* Activity *
Could you write out the records exactly as they are given?

* Records for the exercise *
Computed values

An In atom (bonded to 5 O and 1 H; to 5 O without the defect; 1.95 Å from the defect) at an O vacancy holding two H (charge +2; as one H on metal and a hydroxyl; the missing O was bonded to 1 In, 2 Ga and 1 Zn; nearest metals Zn at 1.8 Å, In at 2.0 Å, Ga at 2.4 Å, Ga at 2.8 Å and Ga at 3.2 Å) in amorphous InGaZnO_x (In/Ga/Zn molar ratio 1/2/1) was studied in LAK on r2SCAN geometries (remark: such values missed their lab check, which had only other elements; a learned potential made the glass; includes a lasting rearrangement of the glass; the sign means little, as η is near 1), where its quadrupole coupling constant C_Q of ¹¹⁵In equals 101 MHz.
Within LAK on r2SCAN geometries, an In atom (bonded to 5 O at 2.09 to 2.22 Å) in amorphous InGaZnO4 (cooled at 3 K/ps) (defect-free, quenched sample 7) (remark: such values missed their lab check, which had only other elements; a learned potential made the glass) is found to have a quadrupole coupling constant C_Q of ¹¹⁵In of 130 MHz.
An In atom (bonded to 6 O; 3.53 Å from the defect) at an O vacancy holding two H (charge 0; as two H on metals; the missing O was bonded to 1 In and 3 Zn; nearest metals Zn at 1.9 Å, Zn at 2.1 Å, Zn at 2.3 Å, In at 2.6 Å and Zn at 3.1 Å) in amorphous InGaZnO_x (In/Ga/Zn molar ratio 1/1/4) was studied in LAK on r2SCAN geometries (remark: such values missed their lab check, which had only other elements; a learned potential made the glass), where its quadrupole coupling constant C_Q of ¹¹⁵In equals 95 MHz.
Within HSE06 on r2SCAN geometries, an In atom (with a share of the trapped electrons; neighbours O at 2.01, 2.15 and 2.17 Å; nearest metal In at 2.73 Å; 5.79 Å from the defect) at interstitial H (charge -1; as a hydroxyl; nearest metals In at 2.6 Å, In at 2.7 Å, In at 2.8 Å, In at 2.9 Å and In at 3.0 Å) in glassy In2O3 (remark: such values missed their lab check, which had only other elements; a learned potential made the glass; metals trap two of the electrons, and in HSE06 such forms are almost never as stable as charge +1; includes a lasting rearrangement of the glass; the sign means little, as η is near 1) is found to have a quadrupole coupling constant C_Q of ¹¹⁵In of 363 MHz and a quadrupolar asymmetry parameter η_Q of 0.98.
Within r2SCAN meta-GGA, an In atom (with a share of the trapped electrons; neighbours O at 2.16, 2.20, 2.30 and 2.37 Å; nearest metal In at 2.81 Å; 4.07 Å from the defect) at interstitial H (charge -1; as a hydroxyl; nearest metals In at 2.6 Å, In at 2.7 Å, In at 3.0 Å, In at 3.0 Å and In at 3.1 Å) in amorphous InGaZnO_x (In/Ga/Zn molar ratio 3/1/2) (remark: such values missed their lab check, which had only other elements; a learned potential made the glass; the structure isn't a minimum in HSE06; it may ionize in a larger cell; metals trap two of the electrons, and in HSE06 such forms are almost never as stable as charge +1; includes a lasting rearrangement of the glass) is found to have a quadrupole coupling constant C_Q of ¹¹⁵In of 259 MHz and a quadrupolar asymmetry parameter η_Q of 0.79.
Within LAK on r2SCAN geometries, an In atom (bonded to 6 O; 3.57 Å from the defect) at interstitial H (charge +1; as a hydroxyl; nearest metals In at 2.6 Å, Zn at 2.6 Å, In at 2.7 Å, In at 2.8 Å and Ga at 3.2 Å) in amorphous InGaZnO_x (In/Ga/Zn molar ratio 4/1/1) (remark: such values missed their lab check, which had only other elements; a learned potential made the glass) is found to have a quadrupole coupling constant C_Q of ¹¹⁵In of 215 MHz.
An In atom (with a share of the trapped electrons; neighbours O at 2.21, 2.27, 2.36 and 2.41 Å; nearest metal Zn at 2.82 Å; 1.48 Å from the defect) at an O vacancy (charge 0; the missing O was bonded to 1 In and 3 Zn; nearest metals In at 1.5 Å, Zn at 1.7 Å, Zn at 2.4 Å, Zn at 2.4 Å and In at 3.4 Å) in In-Zn-O in the amorphous phase (In:Zn at. ratio 1:1) was studied in LAK on r2SCAN geometries (remark: such values missed their lab check, which had only other elements; a learned potential made the glass), where its quadrupole coupling constant C_Q of ¹¹⁵In equals -217 MHz and its quadrupolar asymmetry parameter η_Q equals 0.34.
Within LAK on r2SCAN geometries, an In atom (bonded to 5 O at 2.07 to 2.17 Å) (the higher in coupling of 2 such) in amorphous InGaZnO_x (In/Ga/Zn molar ratio 5/1/3) (quenched, defect-free, sample ID 4) (remark: such values missed their lab check, which had only other elements; a learned potential made the glass) is found to have a quadrupole coupling constant C_Q of ¹¹⁵In of 265 MHz.
Within HSE06 on r2SCAN geometries, an In atom (bonded to 5 O; 2.63 Å from the defect) at an O vacancy holding one H (charge -1; as H on metal; the missing O was bonded to 3 In and 1 Ga; nearest metals Ga at 1.3 Å, In at 1.7 Å, In at 2.6 Å, In at 2.6 Å and In at 3.7 Å) in In-Ga-O in the amorphous phase (In:Ga at. ratio 3:1) (remark: such values missed their lab check, which had only other elements; a learned potential made the glass; metals trap two of the electrons, and in HSE06 such forms are almost never as stable as charge +1) is found to have a quadrupole coupling constant C_Q of ¹¹⁵In of -202 MHz.
Within HSE06 on r2SCAN geometries, an In atom (bonded to 6 O at 2.10 to 2.57 Å) in amorphous In-Zn oxide (In:Zn = 1:3) (defect-free, quenched sample 1) (remark: such values missed their lab check, which had only other elements; a learned potential made the glass) is found to have a quadrupole coupling constant C_Q of ¹¹⁵In of 256 MHz.
An In atom (bonded to 6 O at 2.10 to 2.65 Å) in amorphous InGaZnO_x (In/Ga/Zn molar ratio 2/1/1) (quenched, defect-free, sample ID 6) was studied in r2SCAN with semicore states (remark: such values missed their lab check, which had only other elements; a learned potential made the glass), where its quadrupole coupling constant C_Q of ¹¹⁵In equals 282 MHz.
Within HSE06 on r2SCAN geometries, an In atom (bonded to 5 O; to 6 O without the defect; 2.16 Å from the defect) at an O vacancy (charge 0; the missing O was bonded to 2 In and 2 Zn; nearest metals In at 2.0 Å, In at 2.2 Å, Zn at 2.6 Å, Zn at 3.1 Å and In at 3.7 Å) in amorphous InGaZnO_x (In/Ga/Zn molar ratio 2/1/2) (remark: such values missed their lab check, which had only other elements; a learned potential made the glass; it may ionize in a larger cell) is found to have a quadrupole coupling constant C_Q of ¹¹⁵In of 173 MHz.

* Exercise result *
Computed values

An In atom (bonded to 5 O and 1 H; to 5 O without the defect; 1.95 Å from the defect) at an O vacancy holding two H (charge +2; as one H on metal and a hydroxyl; the missing O was bonded to 1 In, 2 Ga and 1 Zn; nearest metals Zn at 1.8 Å, In at 2.0 Å, Ga at 2.4 Å, Ga at 2.8 Å and Ga at 3.2 Å) in amorphous InGaZnO_x (In/Ga/Zn molar ratio 1/2/1) was studied in LAK on r2SCAN geometries (remark: such values missed their lab check, which had only other elements; a learned potential made the glass; includes a lasting rearrangement of the glass; the sign means little, as η is near 1), where its quadrupole coupling constant C_Q of ¹¹⁵In equals 101 MHz.
Within LAK on r2SCAN geometries, an In atom (bonded to 5 O at 2.09 to 2.22 Å) in amorphous InGaZnO4 (cooled at 3 K/ps) (defect-free, quenched sample 7) (remark: such values missed their lab check, which had only other elements; a learned potential made the glass) is found to have a quadrupole coupling constant C_Q of ¹¹⁵In of 130 MHz.
An In atom (bonded to 6 O; 3.53 Å from the defect) at an O vacancy holding two H (charge 0; as two H on metals; the missing O was bonded to 1 In and 3 Zn; nearest metals Zn at 1.9 Å, Zn at 2.1 Å, Zn at 2.3 Å, In at 2.6 Å and Zn at 3.1 Å) in amorphous InGaZnO_x (In/Ga/Zn molar ratio 1/1/4) was studied in LAK on r2SCAN geometries (remark: such values missed their lab check, which had only other elements; a learned potential made the glass), where its quadrupole coupling constant C_Q of ¹¹⁵In equals 95 MHz.
Within HSE06 on r2SCAN geometries, an In atom (with a share of the trapped electrons; neighbours O at 2.01, 2.15 and 2.17 Å; nearest metal In at 2.73 Å; 5.79 Å from the defect) at interstitial H (charge -1; as a hydroxyl; nearest metals In at 2.6 Å, In at 2.7 Å, In at 2.8 Å, In at 2.9 Å and In at 3.0 Å) in glassy In2O3 (remark: such values missed their lab check, which had only other elements; a learned potential made the glass; metals trap two of the electrons, and in HSE06 such forms are almost never as stable as charge +1; includes a lasting rearrangement of the glass; the sign means little, as η is near 1) is found to have a quadrupole coupling constant C_Q of ¹¹⁵In of 363 MHz and a quadrupolar asymmetry parameter η_Q of 0.98.
Within r2SCAN meta-GGA, an In atom (with a share of the trapped electrons; neighbours O at 2.16, 2.20, 2.30 and 2.37 Å; nearest metal In at 2.81 Å; 4.07 Å from the defect) at interstitial H (charge -1; as a hydroxyl; nearest metals In at 2.6 Å, In at 2.7 Å, In at 3.0 Å, In at 3.0 Å and In at 3.1 Å) in amorphous InGaZnO_x (In/Ga/Zn molar ratio 3/1/2) (remark: such values missed their lab check, which had only other elements; a learned potential made the glass; the structure isn't a minimum in HSE06; it may ionize in a larger cell; metals trap two of the electrons, and in HSE06 such forms are almost never as stable as charge +1; includes a lasting rearrangement of the glass) is found to have a quadrupole coupling constant C_Q of ¹¹⁵In of 259 MHz and a quadrupolar asymmetry parameter η_Q of 0.79.
Within LAK on r2SCAN geometries, an In atom (bonded to 6 O; 3.57 Å from the defect) at interstitial H (charge +1; as a hydroxyl; nearest metals In at 2.6 Å, Zn at 2.6 Å, In at 2.7 Å, In at 2.8 Å and Ga at 3.2 Å) in amorphous InGaZnO_x (In/Ga/Zn molar ratio 4/1/1) (remark: such values missed their lab check, which had only other elements; a learned potential made the glass) is found to have a quadrupole coupling constant C_Q of ¹¹⁵In of 215 MHz.
An In atom (with a share of the trapped electrons; neighbours O at 2.21, 2.27, 2.36 and 2.41 Å; nearest metal Zn at 2.82 Å; 1.48 Å from the defect) at an O vacancy (charge 0; the missing O was bonded to 1 In and 3 Zn; nearest metals In at 1.5 Å, Zn at 1.7 Å, Zn at 2.4 Å, Zn at 2.4 Å and In at 3.4 Å) in In-Zn-O in the amorphous phase (In:Zn at. ratio 1:1) was studied in LAK on r2SCAN geometries (remark: such values missed their lab check, which had only other elements; a learned potential made the glass), where its quadrupole coupling constant C_Q of ¹¹⁵In equals -217 MHz and its quadrupolar asymmetry parameter η_Q equals 0.34.
Within LAK on r2SCAN geometries, an In atom (bonded to 5 O at 2.07 to 2.17 Å) (the higher in coupling of 2 such) in amorphous InGaZnO_x (In/Ga/Zn molar ratio 5/1/3) (quenched, defect-free, sample ID 4) (remark: such values missed their lab check, which had only other elements; a learned potential made the glass) is found to have a quadrupole coupling constant C_Q of ¹¹⁵In of 265 MHz.
Within HSE06 on r2SCAN geometries, an In atom (bonded to 5 O; 2.63 Å from the defect) at an O vacancy holding one H (charge -1; as H on metal; the missing O was bonded to 3 In and 1 Ga; nearest metals Ga at 1.3 Å, In at 1.7 Å, In at 2.6 Å, In at 2.6 Å and In at 3.7 Å) in In-Ga-O in the amorphous phase (In:Ga at. ratio 3:1) (remark: such values missed their lab check, which had only other elements; a learned potential made the glass; metals trap two of the electrons, and in HSE06 such forms are almost never as stable as charge +1) is found to have a quadrupole coupling constant C_Q of ¹¹⁵In of -202 MHz.
Within HSE06 on r2SCAN geometries, an In atom (bonded to 6 O at 2.10 to 2.57 Å) in amorphous In-Zn oxide (In:Zn = 1:3) (defect-free, quenched sample 1) (remark: such values missed their lab check, which had only other elements; a learned potential made the glass) is found to have a quadrupole coupling constant C_Q of ¹¹⁵In of 256 MHz.
An In atom (bonded to 6 O at 2.10 to 2.65 Å) in amorphous InGaZnO_x (In/Ga/Zn molar ratio 2/1/1) (quenched, defect-free, sample ID 6) was studied in r2SCAN with semicore states (remark: such values missed their lab check, which had only other elements; a learned potential made the glass), where its quadrupole coupling constant C_Q of ¹¹⁵In equals 282 MHz.
Within HSE06 on r2SCAN geometries, an In atom (bonded to 5 O; to 6 O without the defect; 2.16 Å from the defect) at an O vacancy (charge 0; the missing O was bonded to 2 In and 2 Zn; nearest metals In at 2.0 Å, In at 2.2 Å, Zn at 2.6 Å, Zn at 3.1 Å and In at 3.7 Å) in amorphous InGaZnO_x (In/Ga/Zn molar ratio 2/1/2) (remark: such values missed their lab check, which had only other elements; a learned potential made the glass; it may ionize in a larger cell) is found to have a quadrupole coupling constant C_Q of ¹¹⁵In of 173 MHz.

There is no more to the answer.